*Exercise description*
Give back exactly the lines running from the line with "Q: What does DFT (r2SCAN) give for Ca₂Se₄Si" to the end of the entries, and only those lines.

*Data extracts*
First-principles data

LAK on r2SCAN geometries predicts that a Ga atom (bonded to 4 O at 1.85 to 1.93 Å) in amorphous InGaZnO4 generated with a cooling rate of 3 K/ps (melt-quench model no. 2, without defects) (remark: such values missed their lab check; a learned potential made the glass) has a C_Q(⁷¹Ga) of 33.5 MHz.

First-principles data

Task: estimate the optPBE-vdW result for Ca3Ga2Ge4 (C2/m) (remark: doubtful: it includes the strain energy of another functional's geometry).
Answer: formation energy -0.51 eV/atom

Q: What does MACE-MPA-0 (machine-learned potential) give for Cd2MgZn3O6 (Cm)?
A: The formation energy is -1.61 eV/atom.

Task: estimate the DFT (PBEsol) result for CdHg6SeS6 (Imm2).
Answer: formation energy -0.26 eV/atom

Q: What does DFT (PBEsol) give for AlRu₃Sc₂ (No. 65)?
A: The formation energy is -0.53 eV/atom.

Task: estimate the DFT-LDA result for Nb4Co3Ni3Al2 (Pm) (remark: doubtful: it includes the strain energy of another functional's geometry).
Answer: formation energy -0.37 eV/atom

Task: estimate the hybrid DFT (HSE06) result for CdInLiSe₂Te (No. 1).
Answer: formation energy -0.85 eV/atom

Q: What does r2SCAN+rVV10 give for Ag₂Cr₂S₆Si (No. 12) (remark: not the ground state; doubtful: it includes the strain energy of another functional's geometry)?
A: The formation energy is -0.76 eV/atom.

Task: estimate the rev-vdW-DF2 result for AuBi₂F₁₂ (No. 2).
Answer: formation energy -1.69 eV/atom

Task: estimate the DFT (r2SCAN) result for Au₃InSc₄ (No. 166).
Answer: formation energy -0.79 eV/atom

Q: What does vdW-DF2 give for ordered NbW₀.₈Mo₀.₂ (No. 123) (remark: doubtful: it includes the strain energy of another functional's geometry)?
A: The formation energy is -0.01 eV/atom.

Q: What does DFT (PBEsol) give for Hf4Pd2Ag5Au (I4mm)?
A: The formation energy is -0.37 eV/atom.

Q: What does rev-vdW-DF2 give for IrNiScTi (No. 216) (remark: doubtful: it includes the strain energy of another functional's geometry)?
A: The formation energy is -0.71 eV/atom.

Task: estimate the DFT (PBEsol) result for AsNbRh (No. 62).
Answer: formation energy -0.66 eV/atom

Task: estimate the hybrid DFT (HSE06) result for La₂Sb₂Y (No. 127) (remark: doubtful: it includes the strain energy of another functional's geometry).
Answer: formation energy -1.24 eV/atom

Q: What does DFT (r2SCAN) give for FeSSe (No. 14)?
A: The formation energy is -0.41 eV/atom.

Task: estimate the optB88-vdW result for LaP₅Y₄ (No. 71) (remark: doubtful: it includes the strain energy of another functional's geometry).
Answer: formation energy -1.74 eV/atom

Q: What does DFT (PBEsol) give for Ag₃BaO₆Sr₂ (No. 12) (remark: doubtful: it relaxed to a cell whose proportions differ from the given one's by over 8%)?
A: The formation energy is -1.53 eV/atom.

Q: What does SOGGA give for a sheet of Hf2Zr2VSe10 (C2/m) (1 layer) (remark: doubtful: it includes the strain energy of another functional's geometry)?
A: The formation energy is -1.11 eV/atom.

Task: estimate the DFT (PBEsol) result for AgCd₂GaO₄ (No. 39).
Answer: formation energy -1.09 eV/atom

Q: What does DFT-LDA give for MgZn3Bi2Sb2N8 (P1) (remark: doubtful: it includes the strain energy of another functional's geometry)?
A: The formation energy is -0.10 eV/atom.

Q: What does hybrid DFT (HSE06) give for AlGa₂Mg₃ (No. 72) (remark: doubtful: it includes the strain energy of another functional's geometry)?
A: The formation energy is -0.10 eV/atom.

Q: What does PET-MAD-S 1.6 (machine-learned potential) give for Ga₂SiV₅ (No. 140)?
A: The formation energy is -0.34 eV/atom.

Q: What does SCAN give for B₃C₅U₄ (No. 25) (remark: doubtful: it includes the strain energy of another functional's geometry)?
A: The formation energy is -0.31 eV/atom.

Q: What does DFT (r2SCAN) give for Ca₂Se₄Si (No. 65)?
A: The formation energy is -1.34 eV/atom.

*Result*
Q: What does DFT (r2SCAN) give for Ca₂Se₄Si (No. 65)?
A: The formation energy is -1.34 eV/atom.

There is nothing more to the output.